PROBLEM: Stopping at the line that holds "Al 0.002 3.679 21.969", repeat the lines below exactly, starting from the very first and including that final line.

Segment Start: THE DATA

Ga 4.781 6.436 16.845
Ga 7.955 6.437 16.846
Ga 11.154 6.437 16.846
Ga 0.001 9.191 16.844
Al 3.187 9.197 16.841
Ga 6.37 9.182 16.847
Al 9.552 9.19 16.844
Ga 1.6 0.933 16.852
Ga 4.791 0.914 16.865
Ga 11.124 0.915 16.859
Al 0.009 3.674 16.851
Ga 3.178 3.667 16.852
Ga 1.589 6.456 16.86
N 6.369 3.678 18.74
N 3.187 9.195 18.741
N 9.551 9.19 18.74
N 1.627 0.938 18.821
N 4.757 0.934 18.83
N 7.995 0.94 18.811
N 11.101 0.934 18.826
N 3.188 3.642 18.821
N 9.553 3.639 18.81
N -0.001 3.68 18.75
N 1.562 6.467 18.826
N 4.811 6.455 18.809
N 7.928 6.453 18.809
N 11.178 6.455 18.81
N 0 9.157 18.81
N 6.371 9.152 18.81
Ga -0.001 1.844 19.405
Al 3.19 1.838 19.406
Ga 6.373 1.847 19.415
Al 9.551 1.84 19.413
Ga 1.589 4.599 19.405
Ga 4.783 4.595 19.409
Ga 7.956 4.593 19.407
Ga 11.15 4.594 19.41
Al 0.001 7.359 19.412
Ga 3.188 7.365 19.411
Al 6.37 7.353 19.407
Ga 9.553 7.359 19.407
Ga 1.599 10.108 19.409
Ga 4.775 10.105 19.414
Ga 7.967 10.108 19.408
Ga 11.137 10.106 19.413
N 3.187 1.84 21.302
N 9.551 1.842 21.305
N -0.001 7.356 21.304
N 6.37 7.354 21.3
N 0.001 1.878 21.372
N 6.372 1.88 21.377
N 1.561 4.58 21.372
N 4.812 4.58 21.373
N 7.928 4.579 21.37
N 11.176 4.58 21.373
N 3.188 7.394 21.375
N 9.552 7.393 21.37
N 1.627 10.091 21.374
N 4.745 10.09 21.376
N 7.994 10.093 21.371
N 11.111 10.091 21.375
Ga 1.6 0.925 21.967
Ga 4.771 0.925 21.969
Ga 7.967 0.925 21.973
Ga 11.138 0.925 21.969
Al 0.002 3.679 21.969
Ga 3.185 3.672 21.967
Al 6.37 3.68 21.973
Ga 9.552 3.672 21.971
Ga 1.587 6.44 21.968
Ga 4.785 6.439 21.971
Ga 7.955 6.439 21.97
Ga 11.15 6.44 21.971
Ga 0.002 9.186 21.972
Al 3.186 9.193 21.974
Ga 6.37 9.184 21.971
Al 9.552 9.192 21.973
N 1.629 0.942 23.929
N 4.743 0.942 23.93
N 7.996 0.941 23.932
N 11.109 0.942 23.93
N 3.186 3.639 23.928
N 9.552 3.639 23.931
N 0.001 3.679 23.865
N 6.37 3.68 23.868
N 1.559 6.457 23.929
N 4.813 6.457 23.93
N 7.926 6.456 23.929
N 11.179 6.456 23.93
N 0.001 9.153 23.931
N 3.185 9.193 23.869
N 6.37 9.152 23.93
N 9.552 9.192 23.867
Ga 0.002 1.845 24.527
Al 3.185 1.841 24.537
Ga 6.369 1.845 24.529
Al 9.553 1.841 24.539
Ga 1.59 4.596 24.527
Ga 4.781 4.596 24.529
Ga 7.957 4.596 24.53
Ga 11.148 4.596 24.529
Al 0.002 7.355 24.538
Ga 3.185 7.359 24.529
Al 6.369 7.355 24.539
Ga 9.552 7.359 24.53
Ga 1.597 10.111 24.529
Ga 4.774 10.11 24.529
Ga 7.965 10.11 24.53
Ga 11.14 10.11 24.529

Segment End: THE DATA

ANSWER SPACE:
Ga 4.781 6.436 16.845
Ga 7.955 6.437 16.846
Ga 11.154 6.437 16.846
Ga 0.001 9.191 16.844
Al 3.187 9.197 16.841
Ga 6.37 9.182 16.847
Al 9.552 9.19 16.844
Ga 1.6 0.933 16.852
Ga 4.791 0.914 16.865
Ga 11.124 0.915 16.859
Al 0.009 3.674 16.851
Ga 3.178 3.667 16.852
Ga 1.589 6.456 16.86
N 6.369 3.678 18.74
N 3.187 9.195 18.741
N 9.551 9.19 18.74
N 1.627 0.938 18.821
N 4.757 0.934 18.83
N 7.995 0.94 18.811
N 11.101 0.934 18.826
N 3.188 3.642 18.821
N 9.553 3.639 18.81
N -0.001 3.68 18.75
N 1.562 6.467 18.826
N 4.811 6.455 18.809
N 7.928 6.453 18.809
N 11.178 6.455 18.81
N 0 9.157 18.81
N 6.371 9.152 18.81
Ga -0.001 1.844 19.405
Al 3.19 1.838 19.406
Ga 6.373 1.847 19.415
Al 9.551 1.84 19.413
Ga 1.589 4.599 19.405
Ga 4.783 4.595 19.409
Ga 7.956 4.593 19.407
Ga 11.15 4.594 19.41
Al 0.001 7.359 19.412
Ga 3.188 7.365 19.411
Al 6.37 7.353 19.407
Ga 9.553 7.359 19.407
Ga 1.599 10.108 19.409
Ga 4.775 10.105 19.414
Ga 7.967 10.108 19.408
Ga 11.137 10.106 19.413
N 3.187 1.84 21.302
N 9.551 1.842 21.305
N -0.001 7.356 21.304
N 6.37 7.354 21.3
N 0.001 1.878 21.372
N 6.372 1.88 21.377
N 1.561 4.58 21.372
N 4.812 4.58 21.373
N 7.928 4.579 21.37
N 11.176 4.58 21.373
N 3.188 7.394 21.375
N 9.552 7.393 21.37
N 1.627 10.091 21.374
N 4.745 10.09 21.376
N 7.994 10.093 21.371
N 11.111 10.091 21.375
Ga 1.6 0.925 21.967
Ga 4.771 0.925 21.969
Ga 7.967 0.925 21.973
Ga 11.138 0.925 21.969
Al 0.002 3.679 21.969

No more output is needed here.